List all the lines in these records that hold "complex".

**Stored data:**
-=-=-
| crystal | symmetry | system | functional | remark | result |
|---|---|---|---|---|---|
| one He atom on free-standing monolayer 1H-MoS2 with two neighbouring S vacancies in the upper face | - | TS geometry for crossing the membrane | HSE06-D3(BJ) on r2SCAN+rVV10 geometries | - | size of the largest atomic moment that opposes the main one (in its PAW sphere) 0.80 μB; size of the largest atomic moment (in its PAW sphere) 0.80 μB; calculated gap between the highest occupied and lowest unoccupied states at Γ for a sheet supercell of 79 atoms 1.32 eV |
| monoclinic hafnium(IV) oxide | P2₁/c, monoclinic | migration of the Zr interstitial, path: the lowest for long-range travel along one line, charge +2 | HSE | a rival form or path lies close; not checked against measurements | minimum eigenvalue of ΔPij = Pij(saddle) − ⟨Pij(ground state)⟩, averaged over orientations, P being the elastic dipole tensor (positive for expansion) 9.7 eV; ΔP2 (ΔP1 ≤ ΔP2 ≤ ΔP3), principal values of the saddle-point elastic dipole minus the orientation-averaged ground-state dipole, positive = expansive 14.1 eV; largest principal value of the saddle-point elastic dipole tensor relative to the orientationally averaged ground-state dipole tensor (positive for lattice expansion) 17.0 eV |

the reaction Ru(dmbd)(CO)3* → Ru(CO)3* + dmbd* on Ru(0001) precovered with 7.5 H per nm² (1.59 nm² cell, dmbd: 2,3-dimethylbutadiene) was studied in harmonic transition-state theory on RPBE//rev-vdW-DF2 (remark: a ligand is bound by another atom than usual; DFT didn't follow the whole path; may be too fast, as any rise to the separated fragments isn't counted), where its log10 k_fwd (s⁻¹) at 200 °C equals 0.5, its log10 k_fwd (s⁻¹) at 300 °C equals 2.8 and its log10 k_fwd (s⁻¹) at 400 °C equals 4.5.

Computed values

crystal; symmetry; functional; net magnetic moment μ [Bohr magnetons per atom]
In8GeSi7O28; Cm; r2SCANh; 0.00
Computed values

## fluorosilicate glass (SiOF) with 7% F (modelled as Si36F8O68), reaction Si-F + HCl → Si-Cl + HF of one molecule with one Si-F bond, at one 1.58 Å bond picked for a low transition state, with the attacked Si bonded to F at 1.58, O at 1.60, O at 1.61 and O at 1.61 Å, and the leaving F to 1 Si
r2SCAN+rVV10 results
remark: the glass is a bond-switching model
ZPVE contribution to the reactant-complex energy (w.r.t. the infinitely separated molecule and glass): 0.05 eV
zero-point energy (ZPE) contribution to the transition state energy, referenced to the isolated molecule and the empty glass: 0.00 eV
zero-point contribution to the reaction energy (referenced to the isolated molecule and the empty glass, by-product in the gas phase): 0.04 eV

## hydrogenated silicon-rich silicon nitride (SRN, a-SiN:H, H atomic fraction 13%) represented by Si₅₂N₅₆H₁₆, reaction Si-N + NH3 → Si-NH2 + H-N of one molecule with one Si-N bond, at one 1.83 Å bond picked for a low product, with the attacked Si bonded to 3 N and 1 Si, and the leaving N to 3 Si at angles of 114° and 125° to the bond
r2SCAN+rVV10 results
remark: the glass is a bond-switching model
ZPVE contribution to the reactant-complex energy (w.r.t. the infinitely separated molecule and glass): 0.16 eV
zero-point energy (ZPE) contribution to the transition state energy, referenced to the isolated molecule and the empty glass: 0.06 eV
ZPE-corrected minus uncorrected reaction energy (both measured from the free gas and the empty glass): 0.11 eV

## hydrogenated amorphous silicon carbonitride (SiCN:H) with 39% H (modelled as Si36N22C28H54), reaction Si-N + H2O → Si-OH + H-N of one molecule with one Si-N bond, at one 1.72 Å bond picked as typical, with the attacked Si bonded to 3 N and 1 C, and the leaving N to 1 H and 2 Si at angles of 118° and 128° to the bond

formula  case  method  remark  ¹⁷O quadrupole coupling constant (C_Q) [MHz]  EFG tensor asymmetry
low-density non-crystalline InGaZnO₄ (mass density 5.24 g/cm³)  O atom (bonded to 1 In and 2 Ga at 1.89 to 2.10 Å), pristine structure from quench run 7  r2SCAN  such values missed their lab check; a learned potential made the glass  5.72  0.11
-=-=-
**RESPONSE AREA:**
ZPVE contribution to the reactant-complex energy (w.r.t. the infinitely separated molecule and glass): 0.05 eV
ZPVE contribution to the reactant-complex energy (w.r.t. the infinitely separated molecule and glass): 0.16 eV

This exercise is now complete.